REQUIRED ACTION
Look through the data below. Collect every line where the word "phase" occurs.

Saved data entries
{"compound": "amorphous In-Zn oxide (In:Zn = 1:3)", "system": "O atom (of a hydroxyl; neighbours Zn at 1.98 Å (which has 4 O), In at 2.17 Å (5 O), Zn at 2.33 Å (5 O); H at 0.996 Å; 1.0 Å from the defect) at interstitial H (charge +1; as a hydroxyl; nearest metals Zn at 2.5 Å, In at 2.6 Å, Zn at 2.6 Å, Zn at 2.6 Å and Zn at 2.6 Å), 1 eV broadening, energy scale calibrated to ZnO's measured peak", "method": "LAK with a full core hole on r²SCAN geometries", "remark": "not checked against measurements; a learned potential made the glass", "oxygen K-edge photoabsorption cross section at peak 1 of 2 [Mb]": 1.14, "O K-edge XAS peak cross-section (peak 2 of 2) [Mb]": 1.68}
{"compound": "HF-mediated hydrolysis of the Si–Cl bond on halogen-etched silicon in aqueous media (cluster model: SiH(SiH3)2–Cl)", "system": "associative pathway, 3 additional explicit waters, etchant concentration 1 mol/L", "method": "ωB97M-V/C-PCM//B3LYP-D4", "remark": "this method missed its lab check", "ΔG of the reactant complex vs. separated reactants (25 °C) [kJ/mol]": 36.7, "G(adduct intermediate) − G(separated reactants) at 25 °C [kJ/mol]": 33.2, "free energy of the second transition state (Si–Cl bond breaking and 3 hydrogen transfers) with respect to the isolated reactants at 25 °C [kJ/mol]": 40.2, "product-complex free energy at 25 °C, referenced to the free reactants [kJ/mol]": 28.3}
{"compound": "SiCl(CH3)3 + Si2H6 → CH3Si(CH3)2SiH3 + SiH3Cl (silylation, gas phase)", "method": "ωB97X-D3(BJ)", "reaction entropy ΔS_r (298 K, 1 bar) [J/(mol K)]": 6.2, "change in zero-point energy on reaction [kJ/mol]": 1.1}
{"compound": "amorphous Ga-Zn-O with Ga:Zn = 1:1", "system": "O atom (bonded to 3 Ga; to 3 Ga and 1 Zn without the defect; 3.89 Å from the defect) at an O vacancy (charge +2; the missing O was bonded to 1 Ga and 3 Zn; nearest metals Ga at 2.1 Å, Zn at 2.2 Å, Zn at 2.2 Å, Zn at 2.2 Å and Ga at 3.0 Å)", "method": "r2SCAN", "remark": "such values missed their lab check; a learned potential made the glass; includes a lasting rearrangement of the glass", "¹⁷O quadrupolar coupling constant C_Q [MHz]": 4.30, "quadrupolar asymmetry": 0.23}
{"compound": "O vacancy with 2 added F atoms near the amorphous Al2O3/amorphous SiO2 interface", "system": "a-Al2O3 side of interface 1, d = 0.6 Å", "method": "HISS", "remark": "one site in one model; shallow levels aren't counted", "equilibrium charge state over the entire bandgap of amorphous Al2O3 [e]": 0.00}
{"compound": "amorphous In-Zn-O with In:Zn = 1:5", "system": "metal atom (of those within 4 Å) whose 1s level changes most at an O vacancy (charge +2)", "method": "LAK ΔSCF on r²SCAN geometries", "remark": "not checked against measurements; a learned potential made the glass; some sites include a lasting rearrangement of the glass", "site-to-site variation (1σ) in the Zn 2p core-level shift across the 7 sites where the atom in question is Zn [eV]": 0.38}
{"compound": "amorphous HfO2 with 6.7 OH/nm²", "system": "reaction O-H* + Hf(MeCp)2Me2 → O-Hf(MeCp)2Me* + CH4 (Hf(MeCp)2Me2 = dimethylbis(methylcyclopentadienyl)hafnium), slab cell with a surface area of 1.19 nm²", "method": "optB88-vdW//r²SCAN+rVV10", "remark": "not checked against measurements; one patch of a glass that a learned potential made", "ΔE_rxn (separated reactants → adsorbed products) [eV]": -2.84, "reaction energy between isolated reactants and isolated products [eV]": -2.51, "overall reaction energy, separated reactants to separated products (annealed surface) [eV]": -2.68, "energy of desorption of the volatile product [eV]": 0.33}
{"compound": "Si(100)-(2×1), with one H on each dimer atom", "system": "reaction Ru(cymene)(chd) → Ru(cymene)* + chd (Ru(cymene)(chd) = (1,3-cyclohexadiene)(p-cymene)ruthenium), 1.18 nm² cell, gas at 10 Pa", "method": "transition-state theory on HSE06-D3(BJ)//r²SCAN+rVV10", "remark": "r2SCAN+rVV10 missed its lab check on sticking probabilities; a lower path may exist; crowded by its periodic images; the adsorbed product is no minimum", "log10 of the net rate per site in s⁻¹ at 150 °C, for this reaction in the absence of competing ones": -10.4, "log10 of the net rate per site in s⁻¹ at 250 °C, for this reaction in the absence of competing ones": -8.7, "log10 of the net rate per site in s⁻¹ at 350 °C, for this reaction in the absence of competing ones": -7.5, "log10 of the net rate per site in s⁻¹ at 450 °C, for this reaction in the absence of competing ones": -6.6}
{"compound": "(101) surface of α-cristobalite SiO2 with a single-silanol density of 4.9 nm⁻²", "system": "N atom (in C8H19N2OW; bonded to C and W; one of 2 alike) of the adsorbed product of the step O-W(NtBu)2(NMe2)* + H2O → O-W(NtBu)2(OH)* + HNMe2 (earlier: W(NtBu)2(NMe2)2 binds at O-H and loses NMe2 as HNMe2), surface coverage 0.61 nm⁻²", "method": "r²SCAN on r²SCAN+rVV10 geometries", "remark": "the product may have lower forms", "ground-state Bader charge of N [e]": -1.20, "final-state Bader charge of N, including the core-hole charge [e]": -1.09, "screening electrons gained by the adsorbate with the core hole (Bader count, which overstates charge transfer)": 0.16}
{"compound": "amorphous Ga-Zn-O with Ga:Zn = 5:1", "system": "O atom (bonded to 2 Ga and 1 Zn at 1.85 to 1.99 Å), pristine structure from quench run 1", "method": "HSE06 on r²SCAN geometries", "remark": "such values missed their lab check; a learned potential made the glass", "¹⁷O quadrupolar coupling constant C_Q [MHz]": 3.24}
{"compound": "gas-phase dissociative ionization e⁻ + InMeF(dmp) → InMeF⁺ + dmp + 2 e⁻", "system": "dmp: 3-dimethylaminopropyl", "method": "ωB97M-V//ωB97X-D3(BJ)", "remark": "not checked against measurements", "thermochemical reaction threshold ΔE(0 K) [eV]": 10.54}
{"compound": "a-InGaZnO (In:Ga:Zn = 1:1:2)", "system": "Zn atom (bonded to 4 O; 3.39 Å from the defect) at an O vacancy holding one H (charge +1; as H on metal; the missing O was bonded to 1 In, 1 Ga and 2 Zn; nearest metals Zn at 2.0 Å, Zn at 2.0 Å, In at 2.2 Å, Ga at 2.5 Å and Zn at 3.4 Å)", "method": "HSE06 on r²SCAN geometries", "remark": "such values missed their lab check; a learned potential made the glass", "⁶⁷Zn quadrupole coupling constant (C_Q) [MHz]": -25.5}
{"compound": "amorphous Ga-Zn oxide (Ga:Zn = 1:2)", "system": "H atom (neighbours Ga at 1.54 Å (which has 3 O); nearest O at 2.71 and 2.90 Å) at an O vacancy holding one H (charge +1; as H on metal; the missing O was bonded to 2 Ga and 2 Zn; nearest metals Ga at 1.7 Å, Zn at 2.5 Å, Zn at 2.7 Å, Zn at 3.4 Å and Ga at 3.6 Å)", "method": "LAK on r²SCAN geometries", "remark": "such values missed their lab check, which had only other elements; a learned potential made the glass; includes a lasting rearrangement of the glass", "C_Q(²H) [MHz]": 0.087, "quadrupolar asymmetry": 0.05}
{"compound": "*AlH2Cl → *AlHCl + *H over Mo(110)", "method": "harmonic transition-state theory on optB88-vdW//rev-vdW-DF2", "remark": "the same calculation in rev-vdW-DF2 missed its lab check on barriers", "base-10 logarithm of the forward reaction rate constant in s⁻¹ at 200 °C": 12.5, "base-10 logarithm of the forward reaction rate constant in s⁻¹ at 300 °C": 12.6, "base-10 logarithm of the forward reaction rate constant in s⁻¹ at 400 °C": 12.6, "log₁₀(k_−1/s⁻¹), reverse step, per site with θ = 1 for each reacting adsorbate, T = 300 °C": 10.2, "base-10 logarithm of the reactive sticking coefficient at 300 °C": 0.0}
{"compound": "gas-phase ion-pair formation e⁻ + SiMeF3 → SiMeF2⁺ + F⁻ + e⁻", "method": "PBE0-D3(BJ)//ωB97X-D3(BJ)", "remark": "not checked against measurements", "thermochemical reaction threshold ΔE(0 K) [eV]": 11.31}
{"compound": "electron-induced dipolar dissociation (DD) of an isolated AgH molecule into Ag⁺ and H⁻", "method": "r²SCAN-D4//ωB97X-D3(BJ)", "remark": "not checked against measurements", "thermochemical reaction threshold ΔE(0 K) [eV]": 9.45}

SOLUTION TO THE PROBLEM
{"compound": "SiCl(CH3)3 + Si2H6 → CH3Si(CH3)2SiH3 + SiH3Cl (silylation, gas phase)", "method": "ωB97X-D3(BJ)", "reaction entropy ΔS_r (298 K, 1 bar) [J/(mol K)]": 6.2, "change in zero-point energy on reaction [kJ/mol]": 1.1}
{"compound": "gas-phase dissociative ionization e⁻ + InMeF(dmp) → InMeF⁺ + dmp + 2 e⁻", "system": "dmp: 3-dimethylaminopropyl", "method": "ωB97M-V//ωB97X-D3(BJ)", "remark": "not checked against measurements", "thermochemical reaction threshold ΔE(0 K) [eV]": 10.54}
{"compound": "gas-phase ion-pair formation e⁻ + SiMeF3 → SiMeF2⁺ + F⁻ + e⁻", "method": "PBE0-D3(BJ)//ωB97X-D3(BJ)", "remark": "not checked against measurements", "thermochemical reaction threshold ΔE(0 K) [eV]": 11.31}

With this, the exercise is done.